• _Try it_
How do the records below read from their first line through the line containing "4. Fd-3m MgCu₂(100)"? Write those lines out exactly.

--- START ---

# Predictions of a model fitted to DFT for materials that may not exist (not simulated directly)

1. GeSbS glass (atomic ratio Ge:Sb:S = 32:30:38): ML-r2SCAN+rVV10 (remark: a learned potential made the glass) ρ 4.49 g cm⁻³
2. WN on AlGaAs2(001): ML-r²SCAN interface energy E_int -1.28 J/m²
3. tetragonal Co₄PdAg₅ (P4/mmm): ML-r²SCAN plasma energy ħω_p 5.96 eV
4. Fd-3m MgCu₂(100) deposited on Immm CsO(010): ML-r2SCAN+rVV10 (remark: this method failed a lab check) work of interfacial separation 0.97 J/m²
5. amorphous Ta55Si38Sr7 oxynitride with 13% N: ML-r2SCAN with HSE06's shift (remark: a learned potential made the glass; this method failed a lab check) estimated Tauc optical gap 4.17 eV
6. orthorhombic SrLiAgGeSe₄ (Pbam): ML-r2SCAN+rVV10 rigidity modulus 18.2 GPa
7. Os on ZnSe(001): ML-r²SCAN interface energy E_int 2.43 J/m²
8. Sr3ScMoO6 (R-3c): ML-r²SCAN (remark: without LO-TO splitting) maximum zone-center phonon frequency (no LO-TO splitting) 617 cm^-1
9. tetragonal MnZrO (P4/nmm): ML-PBEsol with spin–orbit coupling electron-phonon resistivity at 300 K 62 μΩ-cm
10. Al–B–Nb–Si–O glass (15.6 at.% Al, 8.7 at.% B, 6.9 at.% Nb, 5.1 at.% Si and 63.8 at.% O): ML-r²SCAN (remark: a learned potential made the glass) dielectric constant κ (static) 7.8
11. bilayer ScAgP2S6: ML-r2SCAN+rVV10 (remark: this method failed a lab check) interlayer separation energy 0.242 J/m²
12. monoclinic ordered KCu₃Te₃.₅S₁.₅ (P2₁/m): ML-r²SCAN electron-phonon resistivity at 300 K 129 μΩ-cm
13. TaNi₂Ga on AlGaN₂(0001): ML-r2SCAN with HSE06 band edges (remark: this method failed a lab check) electron barrier height 1.33 eV
14. monoclinic ordered Sn₀.₈Si₀.₂O₂ (P2₁), Sn-on-O antisite defect, defect formation energy minimized over growth conditions: ML-r2SCAN with HSE06 band edges (remark: further charges may be stable) formation energy (EF = Eg/2) 1.67 eV
15. cubic ordered Ga₀.₈₇₅Al₀.₁₂₅As (F-43m), C-for-As substitution: ML-HSE06 (remark: further charges may be stable) (-1/0) defect level above the top of the valence band 0.04 eV
16. VSi2 (Cmcm), (010) surface: ML-r²SCAN work function φ 4.26 eV
17. (Ho,Li)Ox-inserted amorphous SiO₂/HfO₂ (inserted cations: 75% Ho, 25% Li): ML-r²SCAN (remark: a learned potential made the glass; this method failed a lab check; the HfO2 is largely crystalline) ΔVth -0.540 V
18. Ir7Sn5 (P-1): ML-r²SCAN plasma energy ħω_p 2.69 eV
19. post-aragonite barium carbonate, Cl-for-O substitution: ML-r2SCAN with HSE06 band edges (remark: further charges may be stable) (0/+1) defect level above the top of the valence band 3.54 eV
20. LiMn2Al4Os3 (P213): ML-r²SCAN ion-clamped dielectric constant (r²SCAN) 18.4
21. hexagonal Cr₃Ir₄ (P-6m2): ML-r²SCAN estimated band gap 0.00 eV
22. tetragonal La₂Ni₄InP₃(112) surface (P-4m2): ML-r²SCAN work function φ 3.64 eV
23. monoclinic Cd₃Ni₃Ir₂Pd₇ (C2/m): ML-r²SCAN enthalpy of formation -0.07 eV/atom
24. trigonal Ba₃Fe₂TeO₉ (P-3c1): ML-r2SCAN+U effective mass of holes 3.4 m_0
25. HfTiSe glass (atomic ratio Hf:Ti:Se = 42:41:17): ML-r2SCAN with HSE06's shift (remark: a learned potential made the glass; this method failed a lab check) estimated Tauc optical gap 2.77 eV
26. SnSiSeS glass (atomic ratio Sn:Si:Se:S = 13:10:57:20): ML-r2SCAN+D3 (remark: a learned potential made the glass) energy of formation per atom -0.24 eV/atom
27. Si–Zn–La–O glass (24 at.% Si, 8.5 at.% Zn, 4.4 at.% La and 63.1 at.% O): ML-r2SCAN with HSE06's shift (remark: a learned potential made the glass; this method failed a lab check) estimated Tauc optical gap 5.90 eV
28. orthorhombic CaAu₄Al (Cmcm): ML-r²SCAN (remark: without LO-TO splitting) maximum zone-center phonon frequency (no LO-TO splitting) 309 cm^-1
29. β-(AlₓGa₁₋ₓ)₂O₃ (x = 0.375)/β-AlₓIn₁₋ₓGaO₃ (x = 0.5) on a (010) β-In₂O₃ substrate: an ML model of a dielectric-dependent hybrid with spin–orbit coupling (remark: this method failed a lab check) valence band step from β-Al₀.₅In₀.₅GaO₃ to β-Al₀.₇₅Ga₁.₂₅O₃ -0.11 eV
30. triclinic Mn₂₆H₂₂O₂N₆S₁₆(010) surface (P-1): ML-r2SCAN+rVV10 ionization energy 4.80 eV
31. monoclinic dibarium germanate (Ba₂GeO₄) (P2₁/c), (001) slab, from the bulk band edges: ML-HSE06 ionization energy 5.09 eV
32. (Tl,Ag)Ox-inserted amorphous SiO₂/HfO₂ (inserted cations: 75% Tl, 25% Ag): ML-r²SCAN (remark: a learned potential made the glass; this method failed a lab check; the HfO2 is largely crystalline) ΔVth -1.097 V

--- END ---

• _Solution to this problem_
# Predictions of a model fitted to DFT for materials that may not exist (not simulated directly)

1. GeSbS glass (atomic ratio Ge:Sb:S = 32:30:38): ML-r2SCAN+rVV10 (remark: a learned potential made the glass) ρ 4.49 g cm⁻³
2. WN on AlGaAs2(001): ML-r²SCAN interface energy E_int -1.28 J/m²
3. tetragonal Co₄PdAg₅ (P4/mmm): ML-r²SCAN plasma energy ħω_p 5.96 eV
4. Fd-3m MgCu₂(100) deposited on Immm CsO(010): ML-r2SCAN+rVV10 (remark: this method failed a lab check) work of interfacial separation 0.97 J/m²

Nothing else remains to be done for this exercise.